WORK TO COMPLETE: Retype every entry exactly, character for character.

Dataset excerpts:

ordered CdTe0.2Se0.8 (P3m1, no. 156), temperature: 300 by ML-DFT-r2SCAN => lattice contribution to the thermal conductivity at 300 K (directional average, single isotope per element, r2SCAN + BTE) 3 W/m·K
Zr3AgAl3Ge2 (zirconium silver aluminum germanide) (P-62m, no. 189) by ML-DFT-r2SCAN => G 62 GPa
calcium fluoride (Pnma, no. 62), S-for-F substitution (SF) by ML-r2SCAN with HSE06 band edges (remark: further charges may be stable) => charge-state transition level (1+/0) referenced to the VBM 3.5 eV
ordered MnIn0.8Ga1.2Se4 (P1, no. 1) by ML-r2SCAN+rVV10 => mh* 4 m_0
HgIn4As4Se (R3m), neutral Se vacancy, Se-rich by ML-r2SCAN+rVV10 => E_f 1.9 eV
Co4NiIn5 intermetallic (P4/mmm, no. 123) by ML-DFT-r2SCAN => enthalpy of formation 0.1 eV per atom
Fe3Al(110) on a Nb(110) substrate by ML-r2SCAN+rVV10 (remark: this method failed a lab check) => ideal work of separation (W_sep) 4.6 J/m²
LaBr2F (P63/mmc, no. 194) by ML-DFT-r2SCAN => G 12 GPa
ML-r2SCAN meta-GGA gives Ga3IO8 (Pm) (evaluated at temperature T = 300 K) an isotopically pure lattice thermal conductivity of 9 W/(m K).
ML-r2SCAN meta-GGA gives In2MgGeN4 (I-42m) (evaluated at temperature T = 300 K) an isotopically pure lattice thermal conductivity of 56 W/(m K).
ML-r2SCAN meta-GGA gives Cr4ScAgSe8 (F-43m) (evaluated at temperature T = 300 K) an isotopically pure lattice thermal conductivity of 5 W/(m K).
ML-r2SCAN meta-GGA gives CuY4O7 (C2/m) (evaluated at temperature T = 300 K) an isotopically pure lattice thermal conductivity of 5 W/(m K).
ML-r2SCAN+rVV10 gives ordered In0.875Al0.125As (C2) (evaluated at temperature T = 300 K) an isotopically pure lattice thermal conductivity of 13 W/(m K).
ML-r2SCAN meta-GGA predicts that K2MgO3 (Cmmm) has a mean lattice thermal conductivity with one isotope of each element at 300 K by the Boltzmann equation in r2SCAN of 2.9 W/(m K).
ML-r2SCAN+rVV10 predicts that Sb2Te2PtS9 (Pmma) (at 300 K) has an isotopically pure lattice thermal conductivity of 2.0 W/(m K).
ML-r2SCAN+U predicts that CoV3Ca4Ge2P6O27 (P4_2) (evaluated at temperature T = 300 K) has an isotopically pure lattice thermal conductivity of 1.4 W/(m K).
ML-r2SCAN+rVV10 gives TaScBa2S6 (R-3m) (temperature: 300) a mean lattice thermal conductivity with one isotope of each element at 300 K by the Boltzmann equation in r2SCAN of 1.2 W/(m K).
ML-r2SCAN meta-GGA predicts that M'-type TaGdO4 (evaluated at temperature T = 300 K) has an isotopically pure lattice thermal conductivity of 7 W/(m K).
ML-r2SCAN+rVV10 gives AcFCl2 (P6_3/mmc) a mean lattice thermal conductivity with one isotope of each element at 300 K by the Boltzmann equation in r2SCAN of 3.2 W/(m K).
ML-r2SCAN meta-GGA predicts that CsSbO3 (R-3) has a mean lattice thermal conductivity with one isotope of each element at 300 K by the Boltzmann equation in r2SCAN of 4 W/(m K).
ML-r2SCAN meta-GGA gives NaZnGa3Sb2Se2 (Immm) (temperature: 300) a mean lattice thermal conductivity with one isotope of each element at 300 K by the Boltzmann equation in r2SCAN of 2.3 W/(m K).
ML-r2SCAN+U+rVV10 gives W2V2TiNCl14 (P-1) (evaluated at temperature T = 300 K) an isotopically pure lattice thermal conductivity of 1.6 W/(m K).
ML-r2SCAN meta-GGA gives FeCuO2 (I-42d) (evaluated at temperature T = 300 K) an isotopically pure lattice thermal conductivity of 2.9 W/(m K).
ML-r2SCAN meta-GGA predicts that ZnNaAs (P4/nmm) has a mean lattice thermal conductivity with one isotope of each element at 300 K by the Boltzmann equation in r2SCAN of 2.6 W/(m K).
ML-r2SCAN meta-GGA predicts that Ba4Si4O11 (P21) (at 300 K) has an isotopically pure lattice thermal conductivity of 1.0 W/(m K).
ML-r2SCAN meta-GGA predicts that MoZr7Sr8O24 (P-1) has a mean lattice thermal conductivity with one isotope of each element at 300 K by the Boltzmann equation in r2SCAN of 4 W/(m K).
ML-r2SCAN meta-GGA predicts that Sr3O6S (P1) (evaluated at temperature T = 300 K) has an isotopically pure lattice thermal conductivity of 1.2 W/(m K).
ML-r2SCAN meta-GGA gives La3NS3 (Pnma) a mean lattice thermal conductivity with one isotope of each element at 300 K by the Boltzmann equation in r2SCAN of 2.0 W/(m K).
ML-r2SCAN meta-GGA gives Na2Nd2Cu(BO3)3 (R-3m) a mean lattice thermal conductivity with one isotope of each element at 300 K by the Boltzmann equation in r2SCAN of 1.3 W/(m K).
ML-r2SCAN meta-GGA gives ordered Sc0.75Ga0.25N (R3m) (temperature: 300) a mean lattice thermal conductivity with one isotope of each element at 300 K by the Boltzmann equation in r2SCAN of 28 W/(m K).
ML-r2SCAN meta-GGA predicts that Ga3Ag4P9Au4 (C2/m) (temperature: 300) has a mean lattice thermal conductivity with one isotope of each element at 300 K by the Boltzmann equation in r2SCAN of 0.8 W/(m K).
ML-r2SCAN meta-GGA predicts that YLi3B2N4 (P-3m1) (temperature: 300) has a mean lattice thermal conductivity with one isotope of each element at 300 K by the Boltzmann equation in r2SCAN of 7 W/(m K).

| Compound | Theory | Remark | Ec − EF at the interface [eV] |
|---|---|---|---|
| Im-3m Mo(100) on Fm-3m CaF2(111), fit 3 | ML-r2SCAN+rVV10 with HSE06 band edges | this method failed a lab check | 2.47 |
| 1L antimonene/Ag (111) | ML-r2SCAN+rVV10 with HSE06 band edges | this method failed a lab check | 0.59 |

ANSWER SECTION:
ordered CdTe0.2Se0.8 (P3m1, no. 156), temperature: 300 by ML-DFT-r2SCAN => lattice contribution to the thermal conductivity at 300 K (directional average, single isotope per element, r2SCAN + BTE) 3 W/m·K
Zr3AgAl3Ge2 (zirconium silver aluminum germanide) (P-62m, no. 189) by ML-DFT-r2SCAN => G 62 GPa
calcium fluoride (Pnma, no. 62), S-for-F substitution (SF) by ML-r2SCAN with HSE06 band edges (remark: further charges may be stable) => charge-state transition level (1+/0) referenced to the VBM 3.5 eV
ordered MnIn0.8Ga1.2Se4 (P1, no. 1) by ML-r2SCAN+rVV10 => mh* 4 m_0
HgIn4As4Se (R3m), neutral Se vacancy, Se-rich by ML-r2SCAN+rVV10 => E_f 1.9 eV
Co4NiIn5 intermetallic (P4/mmm, no. 123) by ML-DFT-r2SCAN => enthalpy of formation 0.1 eV per atom
Fe3Al(110) on a Nb(110) substrate by ML-r2SCAN+rVV10 (remark: this method failed a lab check) => ideal work of separation (W_sep) 4.6 J/m²
LaBr2F (P63/mmc, no. 194) by ML-DFT-r2SCAN => G 12 GPa
ML-r2SCAN meta-GGA gives Ga3IO8 (Pm) (evaluated at temperature T = 300 K) an isotopically pure lattice thermal conductivity of 9 W/(m K).
ML-r2SCAN meta-GGA gives In2MgGeN4 (I-42m) (evaluated at temperature T = 300 K) an isotopically pure lattice thermal conductivity of 56 W/(m K).
ML-r2SCAN meta-GGA gives Cr4ScAgSe8 (F-43m) (evaluated at temperature T = 300 K) an isotopically pure lattice thermal conductivity of 5 W/(m K).
ML-r2SCAN meta-GGA gives CuY4O7 (C2/m) (evaluated at temperature T = 300 K) an isotopically pure lattice thermal conductivity of 5 W/(m K).
ML-r2SCAN+rVV10 gives ordered In0.875Al0.125As (C2) (evaluated at temperature T = 300 K) an isotopically pure lattice thermal conductivity of 13 W/(m K).
ML-r2SCAN meta-GGA predicts that K2MgO3 (Cmmm) has a mean lattice thermal conductivity with one isotope of each element at 300 K by the Boltzmann equation in r2SCAN of 2.9 W/(m K).
ML-r2SCAN+rVV10 predicts that Sb2Te2PtS9 (Pmma) (at 300 K) has an isotopically pure lattice thermal conductivity of 2.0 W/(m K).
ML-r2SCAN+U predicts that CoV3Ca4Ge2P6O27 (P4_2) (evaluated at temperature T = 300 K) has an isotopically pure lattice thermal conductivity of 1.4 W/(m K).
ML-r2SCAN+rVV10 gives TaScBa2S6 (R-3m) (temperature: 300) a mean lattice thermal conductivity with one isotope of each element at 300 K by the Boltzmann equation in r2SCAN of 1.2 W/(m K).
ML-r2SCAN meta-GGA predicts that M'-type TaGdO4 (evaluated at temperature T = 300 K) has an isotopically pure lattice thermal conductivity of 7 W/(m K).
ML-r2SCAN+rVV10 gives AcFCl2 (P6_3/mmc) a mean lattice thermal conductivity with one isotope of each element at 300 K by the Boltzmann equation in r2SCAN of 3.2 W/(m K).
ML-r2SCAN meta-GGA predicts that CsSbO3 (R-3) has a mean lattice thermal conductivity with one isotope of each element at 300 K by the Boltzmann equation in r2SCAN of 4 W/(m K).
ML-r2SCAN meta-GGA gives NaZnGa3Sb2Se2 (Immm) (temperature: 300) a mean lattice thermal conductivity with one isotope of each element at 300 K by the Boltzmann equation in r2SCAN of 2.3 W/(m K).
ML-r2SCAN+U+rVV10 gives W2V2TiNCl14 (P-1) (evaluated at temperature T = 300 K) an isotopically pure lattice thermal conductivity of 1.6 W/(m K).
ML-r2SCAN meta-GGA gives FeCuO2 (I-42d) (evaluated at temperature T = 300 K) an isotopically pure lattice thermal conductivity of 2.9 W/(m K).
ML-r2SCAN meta-GGA predicts that ZnNaAs (P4/nmm) has a mean lattice thermal conductivity with one isotope of each element at 300 K by the Boltzmann equation in r2SCAN of 2.6 W/(m K).
ML-r2SCAN meta-GGA predicts that Ba4Si4O11 (P21) (at 300 K) has an isotopically pure lattice thermal conductivity of 1.0 W/(m K).
ML-r2SCAN meta-GGA predicts that MoZr7Sr8O24 (P-1) has a mean lattice thermal conductivity with one isotope of each element at 300 K by the Boltzmann equation in r2SCAN of 4 W/(m K).
ML-r2SCAN meta-GGA predicts that Sr3O6S (P1) (evaluated at temperature T = 300 K) has an isotopically pure lattice thermal conductivity of 1.2 W/(m K).
ML-r2SCAN meta-GGA gives La3NS3 (Pnma) a mean lattice thermal conductivity with one isotope of each element at 300 K by the Boltzmann equation in r2SCAN of 2.0 W/(m K).
ML-r2SCAN meta-GGA gives Na2Nd2Cu(BO3)3 (R-3m) a mean lattice thermal conductivity with one isotope of each element at 300 K by the Boltzmann equation in r2SCAN of 1.3 W/(m K).
ML-r2SCAN meta-GGA gives ordered Sc0.75Ga0.25N (R3m) (temperature: 300) a mean lattice thermal conductivity with one isotope of each element at 300 K by the Boltzmann equation in r2SCAN of 28 W/(m K).
ML-r2SCAN meta-GGA predicts that Ga3Ag4P9Au4 (C2/m) (temperature: 300) has a mean lattice thermal conductivity with one isotope of each element at 300 K by the Boltzmann equation in r2SCAN of 0.8 W/(m K).
ML-r2SCAN meta-GGA predicts that YLi3B2N4 (P-3m1) (temperature: 300) has a mean lattice thermal conductivity with one isotope of each element at 300 K by the Boltzmann equation in r2SCAN of 7 W/(m K).

| Compound | Theory | Remark | Ec − EF at the interface [eV] |
|---|---|---|---|
| Im-3m Mo(100) on Fm-3m CaF2(111), fit 3 | ML-r2SCAN+rVV10 with HSE06 band edges | this method failed a lab check | 2.47 |
| 1L antimonene/Ag (111) | ML-r2SCAN+rVV10 with HSE06 band edges | this method failed a lab check | 0.59 |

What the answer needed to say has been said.